▶ REQUIREMENT
Check each line of the material. Copy those containing "second".

▶ THE DATA
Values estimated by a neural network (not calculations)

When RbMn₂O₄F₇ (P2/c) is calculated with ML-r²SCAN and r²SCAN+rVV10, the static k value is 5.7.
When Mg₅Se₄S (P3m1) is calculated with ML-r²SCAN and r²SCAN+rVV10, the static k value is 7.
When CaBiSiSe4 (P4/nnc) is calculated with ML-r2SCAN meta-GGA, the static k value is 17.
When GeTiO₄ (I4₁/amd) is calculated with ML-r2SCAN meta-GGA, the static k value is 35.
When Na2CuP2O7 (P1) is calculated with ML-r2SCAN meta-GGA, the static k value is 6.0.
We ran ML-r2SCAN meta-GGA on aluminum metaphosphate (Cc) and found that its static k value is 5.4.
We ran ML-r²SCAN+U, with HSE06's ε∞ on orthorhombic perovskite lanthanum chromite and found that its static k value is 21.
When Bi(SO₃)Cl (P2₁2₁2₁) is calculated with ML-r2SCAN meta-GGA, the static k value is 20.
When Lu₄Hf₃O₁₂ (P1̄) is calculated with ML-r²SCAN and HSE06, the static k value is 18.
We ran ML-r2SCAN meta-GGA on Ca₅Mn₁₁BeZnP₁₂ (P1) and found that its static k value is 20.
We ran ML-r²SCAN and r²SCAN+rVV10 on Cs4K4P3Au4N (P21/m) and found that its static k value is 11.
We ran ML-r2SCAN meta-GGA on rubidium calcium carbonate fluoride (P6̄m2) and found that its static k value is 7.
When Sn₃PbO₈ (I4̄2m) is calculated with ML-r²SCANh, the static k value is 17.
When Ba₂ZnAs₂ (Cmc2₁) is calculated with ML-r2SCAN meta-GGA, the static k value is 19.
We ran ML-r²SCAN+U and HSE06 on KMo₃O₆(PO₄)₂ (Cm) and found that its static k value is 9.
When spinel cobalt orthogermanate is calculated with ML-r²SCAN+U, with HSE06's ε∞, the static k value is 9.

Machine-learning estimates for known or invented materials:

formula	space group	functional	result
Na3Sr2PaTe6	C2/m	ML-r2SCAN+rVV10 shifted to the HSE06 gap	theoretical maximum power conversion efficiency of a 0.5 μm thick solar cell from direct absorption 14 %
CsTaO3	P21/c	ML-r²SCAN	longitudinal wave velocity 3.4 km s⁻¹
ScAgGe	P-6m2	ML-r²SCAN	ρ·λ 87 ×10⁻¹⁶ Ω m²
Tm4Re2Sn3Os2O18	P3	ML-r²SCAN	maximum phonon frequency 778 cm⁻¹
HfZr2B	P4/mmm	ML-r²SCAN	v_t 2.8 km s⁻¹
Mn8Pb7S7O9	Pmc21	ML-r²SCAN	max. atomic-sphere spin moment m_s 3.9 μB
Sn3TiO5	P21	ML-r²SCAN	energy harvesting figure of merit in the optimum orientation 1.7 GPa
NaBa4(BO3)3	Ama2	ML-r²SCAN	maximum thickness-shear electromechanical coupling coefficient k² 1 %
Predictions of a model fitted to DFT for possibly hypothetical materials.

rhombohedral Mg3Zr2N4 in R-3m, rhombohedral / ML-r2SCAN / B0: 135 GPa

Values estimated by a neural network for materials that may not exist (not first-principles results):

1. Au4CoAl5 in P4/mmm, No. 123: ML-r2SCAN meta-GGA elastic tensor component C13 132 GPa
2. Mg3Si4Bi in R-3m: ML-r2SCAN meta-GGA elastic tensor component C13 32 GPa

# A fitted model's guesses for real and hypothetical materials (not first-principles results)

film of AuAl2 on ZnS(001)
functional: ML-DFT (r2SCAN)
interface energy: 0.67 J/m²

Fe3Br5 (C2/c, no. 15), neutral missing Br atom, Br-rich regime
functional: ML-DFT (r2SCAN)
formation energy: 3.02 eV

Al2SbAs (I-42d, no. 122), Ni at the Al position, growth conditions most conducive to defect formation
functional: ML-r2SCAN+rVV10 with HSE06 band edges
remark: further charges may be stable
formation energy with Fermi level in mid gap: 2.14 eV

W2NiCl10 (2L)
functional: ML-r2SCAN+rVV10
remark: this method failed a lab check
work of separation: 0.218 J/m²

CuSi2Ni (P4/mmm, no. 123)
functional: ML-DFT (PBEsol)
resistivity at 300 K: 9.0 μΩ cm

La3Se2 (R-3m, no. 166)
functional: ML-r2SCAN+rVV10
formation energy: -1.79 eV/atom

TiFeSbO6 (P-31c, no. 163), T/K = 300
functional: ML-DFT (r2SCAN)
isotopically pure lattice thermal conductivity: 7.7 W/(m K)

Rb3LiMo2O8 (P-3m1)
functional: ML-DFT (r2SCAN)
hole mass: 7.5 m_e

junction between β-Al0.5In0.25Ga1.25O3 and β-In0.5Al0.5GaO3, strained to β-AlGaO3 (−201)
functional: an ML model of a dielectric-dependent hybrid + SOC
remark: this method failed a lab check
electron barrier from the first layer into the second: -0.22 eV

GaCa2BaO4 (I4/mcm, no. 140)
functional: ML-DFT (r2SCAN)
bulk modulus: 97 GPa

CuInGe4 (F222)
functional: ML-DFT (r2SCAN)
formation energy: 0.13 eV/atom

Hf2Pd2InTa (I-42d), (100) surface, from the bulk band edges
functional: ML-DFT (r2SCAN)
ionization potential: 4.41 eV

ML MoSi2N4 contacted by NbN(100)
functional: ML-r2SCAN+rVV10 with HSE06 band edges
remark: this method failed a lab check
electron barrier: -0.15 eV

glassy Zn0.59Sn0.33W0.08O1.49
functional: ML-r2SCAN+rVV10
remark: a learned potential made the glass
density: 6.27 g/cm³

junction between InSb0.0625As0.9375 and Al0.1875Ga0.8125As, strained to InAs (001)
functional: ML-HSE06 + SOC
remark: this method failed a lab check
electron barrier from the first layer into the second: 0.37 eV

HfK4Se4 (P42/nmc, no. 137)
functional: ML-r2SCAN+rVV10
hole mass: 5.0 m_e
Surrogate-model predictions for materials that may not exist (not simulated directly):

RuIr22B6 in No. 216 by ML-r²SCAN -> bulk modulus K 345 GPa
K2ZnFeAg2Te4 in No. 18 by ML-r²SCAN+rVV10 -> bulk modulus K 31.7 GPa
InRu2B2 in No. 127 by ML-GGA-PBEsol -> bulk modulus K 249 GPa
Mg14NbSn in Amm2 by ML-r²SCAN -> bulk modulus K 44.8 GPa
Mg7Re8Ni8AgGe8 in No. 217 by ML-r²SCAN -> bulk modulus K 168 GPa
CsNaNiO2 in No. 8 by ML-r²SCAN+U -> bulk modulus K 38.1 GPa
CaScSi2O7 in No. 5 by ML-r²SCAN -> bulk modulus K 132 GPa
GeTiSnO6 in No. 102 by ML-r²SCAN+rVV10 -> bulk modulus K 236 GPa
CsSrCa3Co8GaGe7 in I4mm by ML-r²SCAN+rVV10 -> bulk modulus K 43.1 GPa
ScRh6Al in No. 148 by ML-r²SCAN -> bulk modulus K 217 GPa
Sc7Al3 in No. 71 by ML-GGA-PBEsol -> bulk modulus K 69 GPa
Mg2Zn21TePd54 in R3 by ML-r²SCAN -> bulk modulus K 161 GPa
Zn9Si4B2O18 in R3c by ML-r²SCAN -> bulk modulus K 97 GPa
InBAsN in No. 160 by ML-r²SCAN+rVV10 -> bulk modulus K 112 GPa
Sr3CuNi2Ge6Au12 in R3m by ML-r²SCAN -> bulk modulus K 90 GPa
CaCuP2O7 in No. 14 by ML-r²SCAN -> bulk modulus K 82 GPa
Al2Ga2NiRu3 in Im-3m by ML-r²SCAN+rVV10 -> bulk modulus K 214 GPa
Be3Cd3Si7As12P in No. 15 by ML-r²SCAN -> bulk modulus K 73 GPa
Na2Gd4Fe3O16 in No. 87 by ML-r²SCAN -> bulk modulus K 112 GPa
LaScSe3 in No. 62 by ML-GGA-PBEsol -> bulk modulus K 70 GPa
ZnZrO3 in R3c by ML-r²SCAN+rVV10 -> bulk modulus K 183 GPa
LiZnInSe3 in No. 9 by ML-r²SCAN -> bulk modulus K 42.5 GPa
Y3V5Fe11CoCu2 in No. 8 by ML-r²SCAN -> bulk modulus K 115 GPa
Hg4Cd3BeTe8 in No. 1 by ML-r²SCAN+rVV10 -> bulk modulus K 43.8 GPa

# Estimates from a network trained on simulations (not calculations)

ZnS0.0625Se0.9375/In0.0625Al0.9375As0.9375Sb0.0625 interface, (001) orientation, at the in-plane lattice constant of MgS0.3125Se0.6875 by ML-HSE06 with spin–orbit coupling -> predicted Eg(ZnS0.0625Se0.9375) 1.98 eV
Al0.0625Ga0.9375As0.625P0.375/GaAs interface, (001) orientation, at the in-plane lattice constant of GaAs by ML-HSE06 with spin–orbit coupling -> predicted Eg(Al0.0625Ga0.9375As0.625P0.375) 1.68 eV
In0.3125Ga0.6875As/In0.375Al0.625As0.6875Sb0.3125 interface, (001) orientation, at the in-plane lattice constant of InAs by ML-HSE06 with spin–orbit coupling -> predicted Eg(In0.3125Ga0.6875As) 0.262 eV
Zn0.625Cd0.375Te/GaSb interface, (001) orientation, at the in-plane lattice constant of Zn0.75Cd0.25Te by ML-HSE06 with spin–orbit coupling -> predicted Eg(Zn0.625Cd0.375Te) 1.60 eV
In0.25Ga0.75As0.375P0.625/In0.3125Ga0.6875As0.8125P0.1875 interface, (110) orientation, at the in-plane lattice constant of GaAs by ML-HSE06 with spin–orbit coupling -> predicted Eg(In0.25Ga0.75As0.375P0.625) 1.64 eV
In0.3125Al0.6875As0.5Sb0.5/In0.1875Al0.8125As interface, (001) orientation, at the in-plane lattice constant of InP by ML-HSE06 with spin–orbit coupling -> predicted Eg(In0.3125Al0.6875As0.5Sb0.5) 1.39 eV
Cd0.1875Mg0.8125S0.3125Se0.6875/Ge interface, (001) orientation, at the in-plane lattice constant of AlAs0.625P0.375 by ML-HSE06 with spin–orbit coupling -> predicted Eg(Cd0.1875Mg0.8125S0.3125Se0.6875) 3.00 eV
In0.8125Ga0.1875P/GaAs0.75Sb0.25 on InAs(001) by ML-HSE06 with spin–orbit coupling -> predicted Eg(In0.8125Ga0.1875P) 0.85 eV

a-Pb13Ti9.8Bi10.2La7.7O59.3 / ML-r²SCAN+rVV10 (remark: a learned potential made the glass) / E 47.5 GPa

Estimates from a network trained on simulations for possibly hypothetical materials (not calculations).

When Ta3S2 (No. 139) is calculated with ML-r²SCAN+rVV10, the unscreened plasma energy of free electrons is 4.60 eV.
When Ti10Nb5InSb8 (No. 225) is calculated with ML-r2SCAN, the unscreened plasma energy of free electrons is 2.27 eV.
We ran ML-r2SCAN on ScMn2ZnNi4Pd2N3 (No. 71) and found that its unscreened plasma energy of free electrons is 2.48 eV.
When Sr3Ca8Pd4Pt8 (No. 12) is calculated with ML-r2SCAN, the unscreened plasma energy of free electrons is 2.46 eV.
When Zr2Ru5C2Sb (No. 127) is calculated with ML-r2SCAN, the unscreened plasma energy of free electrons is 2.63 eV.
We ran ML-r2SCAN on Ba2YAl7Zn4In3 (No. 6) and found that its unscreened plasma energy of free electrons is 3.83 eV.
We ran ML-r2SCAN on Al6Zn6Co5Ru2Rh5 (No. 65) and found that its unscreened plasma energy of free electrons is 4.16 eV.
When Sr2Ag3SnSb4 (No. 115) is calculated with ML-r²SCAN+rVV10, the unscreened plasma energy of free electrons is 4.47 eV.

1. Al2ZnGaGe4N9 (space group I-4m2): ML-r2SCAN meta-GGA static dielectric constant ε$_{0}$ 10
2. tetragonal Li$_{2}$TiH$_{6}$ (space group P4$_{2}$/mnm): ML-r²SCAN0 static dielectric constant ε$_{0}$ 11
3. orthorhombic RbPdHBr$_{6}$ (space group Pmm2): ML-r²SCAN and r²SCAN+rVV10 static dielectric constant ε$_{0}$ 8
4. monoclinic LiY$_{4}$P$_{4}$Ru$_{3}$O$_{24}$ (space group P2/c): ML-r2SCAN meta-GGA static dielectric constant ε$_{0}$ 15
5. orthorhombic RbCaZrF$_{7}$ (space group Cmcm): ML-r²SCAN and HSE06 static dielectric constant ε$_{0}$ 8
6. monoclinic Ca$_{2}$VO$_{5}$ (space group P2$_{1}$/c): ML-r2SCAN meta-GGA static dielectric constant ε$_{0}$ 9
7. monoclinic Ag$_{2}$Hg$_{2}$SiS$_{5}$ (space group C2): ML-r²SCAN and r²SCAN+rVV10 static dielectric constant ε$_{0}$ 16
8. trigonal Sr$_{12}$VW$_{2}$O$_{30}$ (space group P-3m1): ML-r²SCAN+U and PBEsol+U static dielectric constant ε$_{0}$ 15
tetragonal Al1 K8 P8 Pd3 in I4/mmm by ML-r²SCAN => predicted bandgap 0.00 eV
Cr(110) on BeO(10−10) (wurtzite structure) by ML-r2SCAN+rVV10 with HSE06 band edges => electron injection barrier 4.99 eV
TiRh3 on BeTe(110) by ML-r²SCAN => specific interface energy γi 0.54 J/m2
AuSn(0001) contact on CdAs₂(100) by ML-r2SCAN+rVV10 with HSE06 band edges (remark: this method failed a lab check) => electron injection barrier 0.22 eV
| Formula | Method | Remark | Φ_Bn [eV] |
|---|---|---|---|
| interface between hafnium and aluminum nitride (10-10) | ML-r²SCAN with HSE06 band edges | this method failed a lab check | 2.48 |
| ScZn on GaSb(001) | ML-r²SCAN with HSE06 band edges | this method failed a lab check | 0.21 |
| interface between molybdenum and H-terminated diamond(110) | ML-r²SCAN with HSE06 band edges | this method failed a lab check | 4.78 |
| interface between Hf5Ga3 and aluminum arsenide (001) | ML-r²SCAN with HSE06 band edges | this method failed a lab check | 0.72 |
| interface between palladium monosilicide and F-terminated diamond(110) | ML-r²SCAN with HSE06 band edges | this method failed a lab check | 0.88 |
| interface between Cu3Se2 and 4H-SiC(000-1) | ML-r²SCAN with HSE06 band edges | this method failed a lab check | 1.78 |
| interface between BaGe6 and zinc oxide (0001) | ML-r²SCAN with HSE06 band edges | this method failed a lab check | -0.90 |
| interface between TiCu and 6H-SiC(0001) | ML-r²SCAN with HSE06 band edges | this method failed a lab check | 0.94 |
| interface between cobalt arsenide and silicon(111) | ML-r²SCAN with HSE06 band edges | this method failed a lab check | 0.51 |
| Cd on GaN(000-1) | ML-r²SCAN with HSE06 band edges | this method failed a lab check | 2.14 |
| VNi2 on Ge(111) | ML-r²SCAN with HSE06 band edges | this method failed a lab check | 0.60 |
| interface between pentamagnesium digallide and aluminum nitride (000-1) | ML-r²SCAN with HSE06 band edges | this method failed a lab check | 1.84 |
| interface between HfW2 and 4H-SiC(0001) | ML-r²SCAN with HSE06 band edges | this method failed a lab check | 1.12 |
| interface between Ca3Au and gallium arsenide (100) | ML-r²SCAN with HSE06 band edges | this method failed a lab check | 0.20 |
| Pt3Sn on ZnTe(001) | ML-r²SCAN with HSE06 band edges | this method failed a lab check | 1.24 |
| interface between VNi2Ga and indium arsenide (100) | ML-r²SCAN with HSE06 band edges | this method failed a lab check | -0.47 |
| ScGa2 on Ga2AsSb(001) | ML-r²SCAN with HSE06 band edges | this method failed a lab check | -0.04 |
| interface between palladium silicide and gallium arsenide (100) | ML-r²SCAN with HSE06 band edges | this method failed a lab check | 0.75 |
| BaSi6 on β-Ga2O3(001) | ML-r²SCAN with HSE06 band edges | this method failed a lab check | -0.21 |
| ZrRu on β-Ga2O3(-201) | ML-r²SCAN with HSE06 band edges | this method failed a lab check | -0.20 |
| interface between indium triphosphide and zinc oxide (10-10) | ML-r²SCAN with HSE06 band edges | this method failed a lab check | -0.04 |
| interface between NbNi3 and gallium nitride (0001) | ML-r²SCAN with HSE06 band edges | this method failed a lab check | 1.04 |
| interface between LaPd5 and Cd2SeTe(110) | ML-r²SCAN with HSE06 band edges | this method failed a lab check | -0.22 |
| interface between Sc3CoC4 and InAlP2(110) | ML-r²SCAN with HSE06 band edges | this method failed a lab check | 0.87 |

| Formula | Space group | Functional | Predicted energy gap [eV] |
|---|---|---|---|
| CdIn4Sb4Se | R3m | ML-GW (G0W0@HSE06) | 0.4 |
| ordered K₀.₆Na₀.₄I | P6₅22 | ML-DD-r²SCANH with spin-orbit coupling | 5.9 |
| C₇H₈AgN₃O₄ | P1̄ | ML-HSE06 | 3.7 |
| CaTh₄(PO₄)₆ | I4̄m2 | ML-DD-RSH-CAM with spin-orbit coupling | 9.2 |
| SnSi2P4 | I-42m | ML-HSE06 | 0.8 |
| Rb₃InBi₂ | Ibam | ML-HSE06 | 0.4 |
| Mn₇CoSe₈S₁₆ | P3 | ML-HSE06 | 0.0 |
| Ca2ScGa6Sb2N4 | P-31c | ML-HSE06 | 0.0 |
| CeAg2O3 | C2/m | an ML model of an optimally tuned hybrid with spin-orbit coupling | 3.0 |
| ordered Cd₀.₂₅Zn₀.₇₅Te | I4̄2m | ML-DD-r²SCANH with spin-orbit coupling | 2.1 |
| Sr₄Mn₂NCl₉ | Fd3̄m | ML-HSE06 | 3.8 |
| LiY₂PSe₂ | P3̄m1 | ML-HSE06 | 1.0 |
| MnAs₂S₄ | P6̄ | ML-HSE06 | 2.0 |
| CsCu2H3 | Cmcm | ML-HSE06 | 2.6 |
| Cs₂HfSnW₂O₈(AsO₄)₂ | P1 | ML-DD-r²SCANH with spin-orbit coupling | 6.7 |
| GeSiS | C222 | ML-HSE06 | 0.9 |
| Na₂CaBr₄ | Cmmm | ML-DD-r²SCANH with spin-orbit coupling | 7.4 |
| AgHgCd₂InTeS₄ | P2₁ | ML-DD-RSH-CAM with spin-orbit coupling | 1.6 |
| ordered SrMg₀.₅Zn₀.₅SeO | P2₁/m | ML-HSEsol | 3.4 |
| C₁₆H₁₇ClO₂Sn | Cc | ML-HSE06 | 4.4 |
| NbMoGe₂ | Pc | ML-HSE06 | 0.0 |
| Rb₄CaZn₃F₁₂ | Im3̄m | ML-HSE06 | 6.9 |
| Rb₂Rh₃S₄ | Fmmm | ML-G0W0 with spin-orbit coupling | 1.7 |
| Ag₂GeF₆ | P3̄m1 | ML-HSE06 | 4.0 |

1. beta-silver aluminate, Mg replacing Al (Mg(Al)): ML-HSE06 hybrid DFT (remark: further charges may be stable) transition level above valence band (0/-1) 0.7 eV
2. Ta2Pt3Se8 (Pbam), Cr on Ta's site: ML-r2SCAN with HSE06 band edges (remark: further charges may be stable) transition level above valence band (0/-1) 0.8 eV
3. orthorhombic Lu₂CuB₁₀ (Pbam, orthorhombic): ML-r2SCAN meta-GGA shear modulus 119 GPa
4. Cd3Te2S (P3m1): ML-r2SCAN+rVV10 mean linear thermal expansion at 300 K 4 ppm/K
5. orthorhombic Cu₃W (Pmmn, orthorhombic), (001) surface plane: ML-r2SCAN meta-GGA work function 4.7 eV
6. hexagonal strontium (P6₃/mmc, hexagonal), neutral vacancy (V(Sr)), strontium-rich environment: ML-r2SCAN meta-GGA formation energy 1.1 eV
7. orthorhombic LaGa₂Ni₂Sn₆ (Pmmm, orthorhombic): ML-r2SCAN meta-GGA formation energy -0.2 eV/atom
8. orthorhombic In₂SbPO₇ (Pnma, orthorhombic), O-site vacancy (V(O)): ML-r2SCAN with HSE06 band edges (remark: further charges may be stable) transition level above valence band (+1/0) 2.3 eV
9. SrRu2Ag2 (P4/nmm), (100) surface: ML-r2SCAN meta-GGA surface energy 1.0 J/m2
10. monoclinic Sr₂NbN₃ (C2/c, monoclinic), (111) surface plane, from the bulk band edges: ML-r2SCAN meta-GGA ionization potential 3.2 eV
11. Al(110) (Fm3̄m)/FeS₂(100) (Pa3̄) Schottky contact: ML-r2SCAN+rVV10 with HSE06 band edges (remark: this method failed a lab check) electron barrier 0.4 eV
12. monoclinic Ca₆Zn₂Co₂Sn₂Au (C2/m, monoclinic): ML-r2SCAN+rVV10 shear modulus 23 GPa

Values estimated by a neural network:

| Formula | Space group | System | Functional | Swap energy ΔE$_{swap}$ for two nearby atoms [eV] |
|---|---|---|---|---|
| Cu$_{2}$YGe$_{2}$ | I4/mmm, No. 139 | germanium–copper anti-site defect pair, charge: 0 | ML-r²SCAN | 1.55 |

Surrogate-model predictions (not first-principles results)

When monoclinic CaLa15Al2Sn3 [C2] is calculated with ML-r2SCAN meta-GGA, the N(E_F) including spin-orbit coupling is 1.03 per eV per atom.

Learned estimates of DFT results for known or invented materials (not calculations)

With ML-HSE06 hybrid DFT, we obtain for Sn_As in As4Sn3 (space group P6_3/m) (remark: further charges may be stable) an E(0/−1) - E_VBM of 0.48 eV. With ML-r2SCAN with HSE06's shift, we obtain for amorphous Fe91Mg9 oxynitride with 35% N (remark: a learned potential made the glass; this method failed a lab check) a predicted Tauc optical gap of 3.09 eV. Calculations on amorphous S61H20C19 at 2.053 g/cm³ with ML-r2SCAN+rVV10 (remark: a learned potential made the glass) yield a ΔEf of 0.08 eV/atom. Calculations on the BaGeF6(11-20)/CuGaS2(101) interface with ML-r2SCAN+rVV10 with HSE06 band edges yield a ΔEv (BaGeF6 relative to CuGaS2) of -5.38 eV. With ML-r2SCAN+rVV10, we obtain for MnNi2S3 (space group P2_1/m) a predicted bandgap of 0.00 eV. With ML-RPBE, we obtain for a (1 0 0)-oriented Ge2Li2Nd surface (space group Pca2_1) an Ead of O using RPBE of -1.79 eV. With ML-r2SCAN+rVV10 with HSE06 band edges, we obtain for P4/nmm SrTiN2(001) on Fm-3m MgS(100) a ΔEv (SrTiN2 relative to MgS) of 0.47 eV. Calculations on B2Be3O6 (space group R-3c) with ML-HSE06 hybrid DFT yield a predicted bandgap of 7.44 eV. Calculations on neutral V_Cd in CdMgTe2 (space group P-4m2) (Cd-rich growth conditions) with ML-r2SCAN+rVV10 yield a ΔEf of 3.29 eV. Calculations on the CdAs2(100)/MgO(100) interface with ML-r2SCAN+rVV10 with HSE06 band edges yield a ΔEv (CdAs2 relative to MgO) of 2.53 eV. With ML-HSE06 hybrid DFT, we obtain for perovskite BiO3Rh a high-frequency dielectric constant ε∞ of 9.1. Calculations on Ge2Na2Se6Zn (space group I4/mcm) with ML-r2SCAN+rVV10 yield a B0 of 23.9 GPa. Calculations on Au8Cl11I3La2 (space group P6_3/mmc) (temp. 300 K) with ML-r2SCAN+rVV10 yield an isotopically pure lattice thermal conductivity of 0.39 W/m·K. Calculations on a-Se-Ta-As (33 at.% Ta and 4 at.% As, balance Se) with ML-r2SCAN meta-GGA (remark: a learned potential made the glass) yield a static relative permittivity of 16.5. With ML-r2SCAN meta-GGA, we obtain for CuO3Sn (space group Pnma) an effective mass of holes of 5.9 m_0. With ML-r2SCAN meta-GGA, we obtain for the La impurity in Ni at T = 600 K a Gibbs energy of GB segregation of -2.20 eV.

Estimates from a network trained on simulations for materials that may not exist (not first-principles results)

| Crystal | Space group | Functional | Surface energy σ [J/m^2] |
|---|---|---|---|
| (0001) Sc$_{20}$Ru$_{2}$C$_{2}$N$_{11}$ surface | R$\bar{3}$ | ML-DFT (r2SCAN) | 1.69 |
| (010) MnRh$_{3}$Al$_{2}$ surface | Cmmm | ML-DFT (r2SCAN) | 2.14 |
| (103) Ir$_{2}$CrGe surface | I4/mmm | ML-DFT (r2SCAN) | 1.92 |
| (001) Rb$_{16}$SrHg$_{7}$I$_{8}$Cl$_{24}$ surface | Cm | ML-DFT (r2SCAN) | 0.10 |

▶ SOLVED EXERCISE
electron barrier from the first layer into the second: -0.22 eV
electron barrier from the first layer into the second: 0.37 eV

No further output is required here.